> **TASK OBJECTIVE**: Find every line in the records below that holds the word "possibly", and copy it out.

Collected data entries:
Estimates, from a fitted model

# ML-estimated lattice constant a [Angstrom]; ML-estimated ΔH_f [eV/atom]; ML-estimated Debye temperature Θ_D [kelvins]; ML-estimated linear thermal expansion coefficient [10⁻⁶/K]; ML-estimated room-temperature thermal conductivity [W/(m K)]
hexagonal TbAuF (P-62m) = 5.018 -2.26 240 16 14
rhombohedral In2Zr5N3 (R-3m) = 3.316 -1.35 400 9 13
AlSiTe3 (R-3) = 7.12 -0.37 190 14 1.3
tetragonal Nd2ZnGe2 (P4/mbm) = 6.94 -0.81 310 13 9
DyF3.9H0.1Li (I41/a) = 5.581 -3.96 380 13 3.7
Sr3In0.3Co1.7O6 (R-3c) = 6.171 -2.39 380 12 1.8
trigonal Ba2(CAg2)F2 (P-3m1) = 4.489 -1.67 210 18 1.4
hexagonal WAs (P-6m2) = 3.376 -0.11 370 7.8 16
AlCrF6 (R-3) = 5.087 -3.41 530 17 5.4
RbIn9Ni2 (P6/mmm) = 8.85 -0.18 190 19 34
cubic SbO4 (F-43m) = 7.16 -0.63 340 15 7.1
cubic PtGeBi (F-43m) = 6.89 -0.31 220 12 4.9
tetragonal Si0.948Fe0.016Al0.048O2H0.018 (P4_2/mnm) = 4.522 -3.06 1000 4.7 24
tetragonal YbRu2Si2 (I4/mmm) = 4.112 -0.82 310 10 17
cubic Rb2NaGdCl6 (Fm-3m) = 10.04 -2.43 200 29 1.0
MgPrAgAs2 (P-3m1) = 4.389 -0.91 270 13 1.8
tetragonal NaLaTa2O7 (P4/mmm) = 4.121 -3.18 390 11 1.9
Cs3B12H12Cl (R-3m) = 10.50 -0.49 290 31 1.7
cubic Nd4FeMg (F-43m) = 13.61 -0.07 180 15 0.77
cubic ZrTi2Zn (Fm-3m) = 4.773 -0.16 320 10 15
cubic Na3NdFe4O12 (Im-3) = 7.46 -1.85 570 13 3.9
YbY (Pm-3m) = 4.294 -0.01 150 17 14
hexagonal Cs6HgTe4 (P6_3mc) = 11.58 -1.08 100 29 0.46
tetragonal Dy12Fe2.07Pb2.93 (I4/mmm) = 9.21 -0.39 200 12 1.0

# Approximate values from a learned model for possibly hypothetical materials (not simulated directly)

When V_{As} in ordered GaAs0.5P0.5 [P63mc] is calculated with ML-r2SCAN+rVV10 with HSE06 band edges (remark: further charges may be stable), the (−/0) defect level above the top of the valence band is 0.72 eV.
We ran ML-r2SCAN with HSE06 band edges on Na_{Ni} in Na2NiScO4 [P-1] (remark: further charges may be stable) and found that its (−/0) defect level above the top of the valence band is 0.65 eV.
We ran ML-DD-RSH-CAM on Te_{Mg} in MgBeTe2 [I-42d] (remark: further charges may be stable) and found that its (−/0) defect level above the top of the valence band is 2.08 eV.
We ran ML-DFT-HSE06 on N on S's site in ZrS2 [R-3m] (remark: further charges may be stable) and found that its (−/0) defect level above the top of the valence band is 0.04 eV.
When As_{Se} in IrSbSe [P213] is calculated with ML-r2SCAN with HSE06 band edges (remark: further charges may be stable), the (−/0) defect level above the top of the valence band is 0.05 eV.
When Al_{Si} in olivine-type Ca2SiSe4 is calculated with ML-r2SCAN+rVV10 with HSE06 band edges (remark: further charges may be stable), the (−/0) defect level above the top of the valence band is 0.74 eV.
We ran ML-r2SCAN with HSE06 band edges on Mo on Cu's site in Cu2AlBSe4 [I-4] (remark: further charges may be stable) and found that its (−/0) defect level above the top of the valence band is 1.80 eV.
We ran ML-r2SCAN with HSE06 band edges on Al on Sn's site in Sn7GeO16 [Immm] (remark: further charges may be stable) and found that its (−/0) defect level above the top of the valence band is 0.96 eV.
We ran ML-DD-RSH-CAM on F_{S} in gallium(II) sulfide [P63/mmc] (remark: further charges may be stable) and found that its (−/0) defect level above the top of the valence band is 1.70 eV.
When Te_{Sb} in KSb [P21/c] is calculated with ML-r2SCAN+rVV10 with HSE06 band edges (remark: further charges may be stable), the (−/0) defect level above the top of the valence band is 0.87 eV.
We ran ML-DFT-HSE06 on Ta_{Fe} in iron(III) tantalate [I41md] (remark: further charges may be stable) and found that its (−/0) defect level above the top of the valence band is 3.27 eV.
When Li on Ca's site in Ca2Al2O5 [Ima2] is calculated with ML-DFT-HSE06 (remark: further charges may be stable), the (−/0) defect level above the top of the valence band is 0.49 eV.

Learned estimates of DFT results for possibly hypothetical materials (not first-principles results):

Within ML-r²SCAN+rVV10, ordered Mg0.2Zn0.8Te (space group I-4m2) (for T = 300 K) is found to have an isotopically pure lattice thermal conductivity of 12 W/(m K). Ba6Bi2PN (space group P21/c) (temperature: 300) was studied in ML-r²SCAN, where its mean lattice thermal conductivity with one isotope of each element at 300 K by the Boltzmann equation in r2SCAN equals 0.5 W/(m K). Y6Si3N10 (space group R-3c) was studied in ML-r²SCAN, where its mean lattice thermal conductivity with one isotope of each element at 300 K by the Boltzmann equation in r2SCAN equals 2.3 W/(m K). Ca2CuO2Cl (space group R-3m) (for T = 300 K) was studied in ML-r²SCAN, where its isotopically pure lattice thermal conductivity equals 8 W/(m K). Within ML-r²SCAN, BaSnIrO6 (space group P312) (for T = 300 K) is found to have an isotopically pure lattice thermal conductivity of 5 W/(m K). Within ML-r²SCAN, Ga3ZrO6 (space group Pnnm) (for T = 300 K) is found to have an isotopically pure lattice thermal conductivity of 3.0 W/(m K). Within ML-r²SCAN+U, BaNiPuO6 (space group C2/c) (at 300 K) is found to have an isotopically pure lattice thermal conductivity of 4 W/(m K). Within ML-r²SCAN+rVV10, Ba2GeSe4 (space group Ama2) (for T = 300 K) is found to have an isotopically pure lattice thermal conductivity of 0.5 W/(m K). Within ML-r²SCAN, Sm2ZrO5 (space group P3112) (at 300 K) is found to have an isotopically pure lattice thermal conductivity of 2.9 W/(m K). NaSr3RuO6 (space group R-3c) (for T = 300 K) was studied in ML-r²SCAN, where its isotopically pure lattice thermal conductivity equals 5 W/(m K). NiIn3O8 (space group C2/m) was studied in ML-r²SCAN, where its mean lattice thermal conductivity with one isotope of each element at 300 K by the Boltzmann equation in r2SCAN equals 10 W/(m K). K3In2V3O12 (space group Cc) (temperature: 300) was studied in ML-r²SCAN, where its mean lattice thermal conductivity with one isotope of each element at 300 K by the Boltzmann equation in r2SCAN equals 0.9 W/(m K). Within ML-r²SCAN, ZnAsSb (space group Pbca) is found to have a mean lattice thermal conductivity with one isotope of each element at 300 K by the Boltzmann equation in r2SCAN of 6 W/(m K). Within ML-r²SCAN, UO3 (space group P-3m1) is found to have a mean lattice thermal conductivity with one isotope of each element at 300 K by the Boltzmann equation in r2SCAN of 8 W/(m K). NaNbO3 (space group R-3) was studied in ML-r²SCAN+rVV10, where its mean lattice thermal conductivity with one isotope of each element at 300 K by the Boltzmann equation in r2SCAN equals 5 W/(m K). Au6WO12 (space group R-3) (temperature: 300) was studied in ML-r²SCAN, where its mean lattice thermal conductivity with one isotope of each element at 300 K by the Boltzmann equation in r2SCAN equals 5 W/(m K).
ML estimates for possibly hypothetical materials:

## stack with a mixed oxide of samarium (75%) and lanthanum (25%) between amorphous SiO2 and amorphous HfO2
ML-r²SCAN results
remark: a learned potential made the glass; this method failed a lab check; the HfO2 is largely crystalline
threshold shift: -0.537 V

## amorphous SiO2/HfO2 with an oxide layer of 75% La and 25% Sc
ML-r²SCAN results
remark: a learned potential made the glass; this method failed a lab check; the HfO2 is largely crystalline
threshold shift: -0.540 V

## stack with a mixed oxide of tin (75%) and uranium (25%) between amorphous SiO2 and amorphous HfO2
ML-r²SCAN results
remark: a learned potential made the glass; this method failed a lab check; the HfO2 is largely crystalline
threshold shift: -0.071 V

## stack with a mixed oxide of lanthanum (50%) and thulium (50%) between amorphous SiO2 and amorphous HfO2
ML-r²SCAN results
remark: a learned potential made the glass; this method failed a lab check; the HfO2 is largely crystalline
threshold shift: -0.456 V

## stack with a mixed oxide of scandium (75%) and aluminum (25%) between amorphous SiO2 and amorphous HfO2
ML-r²SCAN results
remark: a learned potential made the glass; this method failed a lab check; the HfO2 is largely crystalline
threshold shift: -0.073 V

## amorphous SiO2/HfO2 with an oxide layer of 75% Nb and 25% La
ML-r²SCAN results
remark: a learned potential made the glass; this method failed a lab check; the HfO2 is largely crystalline
threshold shift: -0.280 V

## stack with a mixed oxide of thorium (75%) and radium (25%) between amorphous SiO2 and amorphous HfO2
ML-r²SCAN results
remark: a learned potential made the glass; this method failed a lab check; the HfO2 is largely crystalline
threshold shift: -0.646 V

## stack with a mixed oxide of lithium (75%) and polonium (25%) between amorphous SiO2 and amorphous HfO2
ML-r²SCAN results
remark: a learned potential made the glass; this method failed a lab check; the HfO2 is largely crystalline
threshold shift: -1.076 V

## stack with a mixed oxide of ytterbium (75%) and lead (25%) between amorphous SiO2 and amorphous HfO2
ML-r²SCAN results
remark: a learned potential made the glass; this method failed a lab check; the HfO2 is largely crystalline
threshold shift: -0.446 V

## stack with a mixed oxide of molybdenum (50%) and ytterbium (50%) between amorphous SiO2 and amorphous HfO2
ML-r²SCAN results
remark: a learned potential made the glass; this method failed a lab check; the HfO2 is largely crystalline
threshold shift: -0.122 V

## stack with a mixed oxide of gallium (75%) and indium (25%) between amorphous SiO2 and amorphous HfO2
ML-r²SCAN results
remark: a learned potential made the glass; this method failed a lab check; the HfO2 is largely crystalline
threshold shift: 0.047 V

## amorphous SiO2/HfO2 with an oxide layer of 50% Sn and 50% W, at 10.9×10¹⁴ cations/cm²
ML-r²SCAN results
remark: a learned potential made the glass; this method failed a lab check; the HfO2 is largely crystalline
threshold shift: -0.218 V

## stack with a mixed oxide of niobium (75%) and bismuth (25%) between amorphous SiO2 and amorphous HfO2
ML-r²SCAN results
remark: a learned potential made the glass; this method failed a lab check; the HfO2 is largely crystalline
threshold shift: -0.341 V

## stack with a mixed oxide of barium (50%) and lanthanum (50%) between amorphous SiO2 and amorphous HfO2
ML-r²SCAN results
remark: a learned potential made the glass; this method failed a lab check; the HfO2 is largely crystalline
threshold shift: -1.063 V

## stack with a mixed oxide of aluminum (75%) and tin (25%) between amorphous SiO2 and amorphous HfO2
ML-r²SCAN results
remark: a learned potential made the glass; this method failed a lab check; the HfO2 is largely crystalline
threshold shift: 0.088 V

> **ANSWER AREA**:
# Approximate values from a learned model for possibly hypothetical materials (not simulated directly)
Learned estimates of DFT results for possibly hypothetical materials (not first-principles results):
ML estimates for possibly hypothetical materials:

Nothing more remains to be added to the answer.